**Exercise instructions:**
Word for word, reproduce all of the entries shown below.
*** Begin section ***
Relaxed point defects in CdPtO3 (R-3)

Each is one defect in a periodic cell, named by the atoms that it adds and removes. Nearby atoms may have rearranged, and its site needn't be the most stable one. Unless it was free, the lattice is the bulk crystal's, which may come from another functional.

One O vacancy (Cd16O47Pt16), relaxed in r2SCAN:
79
Lattice="5.3809 9.32 0 0 -18.64 0 0 6.2133 -9.9274" pbc="T T T"
Cd 2.707 4.639 -9.506
Cd 0.012 -9.318 -9.438
Cd 2.721 -4.644 -9.43
Cd 0.024 0 -9.415
O 0.714 -4.735 -8.56
O 0.951 1.785 -8.554
O 3.775 2.972 -8.566
O 3.636 6.388 -8.555
O 1.08 -11.027 -8.53
O 0.945 -7.554 -8.535
O 3.767 -6.349 -8.526
O 3.656 -2.909 -8.456
O 1.112 -1.688 -8.525
O 3.413 -0.068 -8.507
O 0.764 4.595 -8.5
O 3.402 9.247 -8.542
Pt 2.704 -7.785 -7.521
Pt 0.017 -3.111 -7.534
Pt 2.709 1.582 -7.528
Pt 0.139 -12.417 -7.441
Pt 0.001 -6.204 -7.362
Pt 2.73 -1.549 -7.314
Pt 0.029 3.114 -7.343
Pt 2.666 7.684 -7.342
O 1.814 3.003 -6.363
O 4.614 4.753 -6.377
O 2.002 -9.28 -6.341
O 1.761 -6.439 -6.333
O 4.757 -4.596 -6.274
O 1.633 -2.969 -6.322
O 4.505 -1.763 -6.279
O 2.012 0.106 -6.328
O 4.331 1.711 -6.347
O 4.453 7.518 -6.327
O 4.339 11.004 -6.339
Cd 2.457 5.124 -5.881
Cd 2.716 -4.667 -5.487
Cd 0.006 -0.028 -5.459
Cd 0.001 -9.276 -5.439
Cd 2.695 -7.762 -4.477
Cd 2.677 1.654 -4.502
Cd 5.346 6.167 -4.471
Cd 5.323 -3.128 -4.403
O 3.305 6.141 -3.692
O 1.065 -14.146 -3.643
O 0.919 -10.664 -3.616
O 3.746 -9.453 -3.595
O 0.706 -7.844 -3.567
O 3.616 -5.991 -3.584
O 1.054 -4.814 -3.578
O 3.324 -3.178 -3.605
O 0.894 -1.349 -3.587
O 3.725 -0.098 -3.58
O 0.684 1.477 -3.588
O 3.674 3.324 -3.594
Pt 2.674 -10.879 -2.599
Pt 5.377 -6.208 -2.578
Pt 2.661 -1.54 -2.586
Pt 0.003 -6.221 -2.549
Pt 2.687 4.655 -2.468
Pt 2.677 -4.658 -2.393
Pt 5.37 -0.004 -2.4
Pt 5.365 9.324 -2.397
O 1.977 -12.365 -1.437
O 1.758 -9.553 -1.383
O 4.689 -7.679 -1.364
O 1.641 -6.079 -1.352
O 4.451 -4.857 -1.389
O 1.967 -3.024 -1.392
O 4.303 -1.429 -1.406
O 1.745 -0.201 -1.381
O 4.705 1.614 -1.354
O 1.64 3.249 -1.405
O 4.429 4.456 -1.401
O 4.296 7.895 -1.389
Cd 0.022 -12.42 -0.492
Cd 2.691 -7.784 -0.466
Cd 2.699 1.565 -0.499
Cd 5.36 6.202 -0.48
*** End section ***
**The completed task:**
Relaxed point defects in CdPtO3 (R-3)

Each is one defect in a periodic cell, named by the atoms that it adds and removes. Nearby atoms may have rearranged, and its site needn't be the most stable one. Unless it was free, the lattice is the bulk crystal's, which may come from another functional.

One O vacancy (Cd16O47Pt16), relaxed in r2SCAN:
79
Lattice="5.3809 9.32 0 0 -18.64 0 0 6.2133 -9.9274" pbc="T T T"
Cd 2.707 4.639 -9.506
Cd 0.012 -9.318 -9.438
Cd 2.721 -4.644 -9.43
Cd 0.024 0 -9.415
O 0.714 -4.735 -8.56
O 0.951 1.785 -8.554
O 3.775 2.972 -8.566
O 3.636 6.388 -8.555
O 1.08 -11.027 -8.53
O 0.945 -7.554 -8.535
O 3.767 -6.349 -8.526
O 3.656 -2.909 -8.456
O 1.112 -1.688 -8.525
O 3.413 -0.068 -8.507
O 0.764 4.595 -8.5
O 3.402 9.247 -8.542
Pt 2.704 -7.785 -7.521
Pt 0.017 -3.111 -7.534
Pt 2.709 1.582 -7.528
Pt 0.139 -12.417 -7.441
Pt 0.001 -6.204 -7.362
Pt 2.73 -1.549 -7.314
Pt 0.029 3.114 -7.343
Pt 2.666 7.684 -7.342
O 1.814 3.003 -6.363
O 4.614 4.753 -6.377
O 2.002 -9.28 -6.341
O 1.761 -6.439 -6.333
O 4.757 -4.596 -6.274
O 1.633 -2.969 -6.322
O 4.505 -1.763 -6.279
O 2.012 0.106 -6.328
O 4.331 1.711 -6.347
O 4.453 7.518 -6.327
O 4.339 11.004 -6.339
Cd 2.457 5.124 -5.881
Cd 2.716 -4.667 -5.487
Cd 0.006 -0.028 -5.459
Cd 0.001 -9.276 -5.439
Cd 2.695 -7.762 -4.477
Cd 2.677 1.654 -4.502
Cd 5.346 6.167 -4.471
Cd 5.323 -3.128 -4.403
O 3.305 6.141 -3.692
O 1.065 -14.146 -3.643
O 0.919 -10.664 -3.616
O 3.746 -9.453 -3.595
O 0.706 -7.844 -3.567
O 3.616 -5.991 -3.584
O 1.054 -4.814 -3.578
O 3.324 -3.178 -3.605
O 0.894 -1.349 -3.587
O 3.725 -0.098 -3.58
O 0.684 1.477 -3.588
O 3.674 3.324 -3.594
Pt 2.674 -10.879 -2.599
Pt 5.377 -6.208 -2.578
Pt 2.661 -1.54 -2.586
Pt 0.003 -6.221 -2.549
Pt 2.687 4.655 -2.468
Pt 2.677 -4.658 -2.393
Pt 5.37 -0.004 -2.4
Pt 5.365 9.324 -2.397
O 1.977 -12.365 -1.437
O 1.758 -9.553 -1.383
O 4.689 -7.679 -1.364
O 1.641 -6.079 -1.352
O 4.451 -4.857 -1.389
O 1.967 -3.024 -1.392
O 4.303 -1.429 -1.406
O 1.745 -0.201 -1.381
O 4.705 1.614 -1.354
O 1.64 3.249 -1.405
O 4.429 4.456 -1.401
O 4.296 7.895 -1.389
Cd 0.022 -12.42 -0.492
Cd 2.691 -7.784 -0.466
Cd 2.699 1.565 -0.499
Cd 5.36 6.202 -0.48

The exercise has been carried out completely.